- What the exercise asks
For the entries below, print exactly the lines between the line holding "tetragonal zirconia, vacancy-mediated" and the line holding "ZB indium phosphide, As", inclusive, and nothing else.
+++ Supplied entries
Surrogate-model predictions

fcc silver, vacancy-mediated Ta diffusion on the Ag sublattice; ML-r²SCAN; migration barrier: 0.7 eV
rutile tin dioxide, Ga at the Sn position paired with Na at the Sn position (Ga$_{Sn}$–Na$_{Sn}$); estimated HSE06; association energy (Ga$_{Sn}$ (q = -1) + Na$_{Sn}$ (q = -1) -> (Ga$_{Sn}$–Na$_{Sn}$) (q = -2), positive if bound): 0.47 eV
wurtzite gallium nitride, Cu$_{i}$ migration, q=+2; ML-r²SCAN; migration barrier: 0.89 eV
4H-silicon carbide, Ti$_{i}$ migration, q=+1; ML-estimated HSE06; migration barrier: 2.97 eV
beta-silicon nitride (P6$_3$/m), As at the Si position paired with S at the N position (As$_{Si}$–S$_{N}$); surrogate HSE06 (remark: shallow levels aren't counted); (0/2+) transition level above the valence band: 2.25 eV
tetragonal zirconia, vacancy-mediated C diffusion on the O sublattice, q=0; surrogate HSE06; migration barrier: 2.24 eV
ferroelectric orthorhombic hafnium oxide, Ag at the Hf position paired with Na at the Hf position (Ag$_{Hf}$–Na$_{Hf}$); ML-HSE06 (remark: shallow levels aren't counted); (6−/5−) transition level above the valence band: 2.57 eV
HZO (Pc), K at the Hf position paired with Sc at the Hf position (K$_{Hf}$–Sc$_{Hf}$), modeled as an ordered alloy; ML-estimated HSE06; association energy (neutral pair from neutral constituents, positive if bound): 1.01 eV
zinc blende gallium arsenide (F$\bar{4}$3m), S at the As position paired with a Li interstitial (S$_{As}$–Li$_{i}$); estimated HSE06 (remark: shallow levels aren't counted); (0/2+) transition level below the conduction band: 0.21 eV
ZB indium phosphide, As at the In position paired with C at the P position (As$_{In}$–C$_{P}$); ML-HSE06; association energy (As$_{In}$ (q = +1) + C$_{P}$ (q = -1) -> (As$_{In}$–C$_{P}$) (q = 0), positive if bound): 0.58 eV
θ-alumina (C2/m), Hf at the Al position paired with Te at the O position (Hf$_{Al}$–Te$_{O}$); estimated HSE06 (remark: shallow levels aren't counted); (2+/3+) triple donor level above the valence band: 1 eV
diamond-cubic germanium (Fd$\bar{3}$m), Al at a substitutional site paired with In at a substitutional site (Al$_{Ge}$–In$_{Ge}$); estimated HSE06; association energy (neutral pair from neutral constituents, positive if bound): -0.12 eV
wurtzite zinc oxide (P6$_3$mc), Fe at the Zn position paired with In at the Zn position (Fe$_{Zn}$–In$_{Zn}$); ML-HSE06; association energy (Fe$_{Zn}$ (q = 0) + In$_{Zn}$ (q = +1) -> (Fe$_{Zn}$–In$_{Zn}$) (q = +1), positive if bound): 0.08 eV
2H-aluminum nitride, Sc at the Al position paired with Zr at the Al position (Sc$_{Al}$–Zr$_{Al}$); ML-HSE06; association energy (Sc$_{Al}$ (q = 0) + Zr$_{Al}$ (q = -1) -> (Sc$_{Al}$–Zr$_{Al}$) (q = -1), positive if bound): 0.58 eV
bixbyite indium oxide (Ia$\bar{3}$), O-site vacancy paired with a K interstitial (V$_{O}$–K$_{i}$); ML-predicted HSE06; association energy (neutral pair from neutral constituents, positive if bound): -0.03 eV
α-SnO (P4/nmm), Al on Sn's site next to Sc on Sn's site; ML-HSE06; association energy (neutral pair from neutral constituents, positive if bound): 0.65 eV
++++++
- Written response
tetragonal zirconia, vacancy-mediated C diffusion on the O sublattice, q=0; surrogate HSE06; migration barrier: 2.24 eV
ferroelectric orthorhombic hafnium oxide, Ag at the Hf position paired with Na at the Hf position (Ag$_{Hf}$–Na$_{Hf}$); ML-HSE06 (remark: shallow levels aren't counted); (6−/5−) transition level above the valence band: 2.57 eV
HZO (Pc), K at the Hf position paired with Sc at the Hf position (K$_{Hf}$–Sc$_{Hf}$), modeled as an ordered alloy; ML-estimated HSE06; association energy (neutral pair from neutral constituents, positive if bound): 1.01 eV
zinc blende gallium arsenide (F$\bar{4}$3m), S at the As position paired with a Li interstitial (S$_{As}$–Li$_{i}$); estimated HSE06 (remark: shallow levels aren't counted); (0/2+) transition level below the conduction band: 0.21 eV
ZB indium phosphide, As at the In position paired with C at the P position (As$_{In}$–C$_{P}$); ML-HSE06; association energy (As$_{In}$ (q = +1) + C$_{P}$ (q = -1) -> (As$_{In}$–C$_{P}$) (q = 0), positive if bound): 0.58 eV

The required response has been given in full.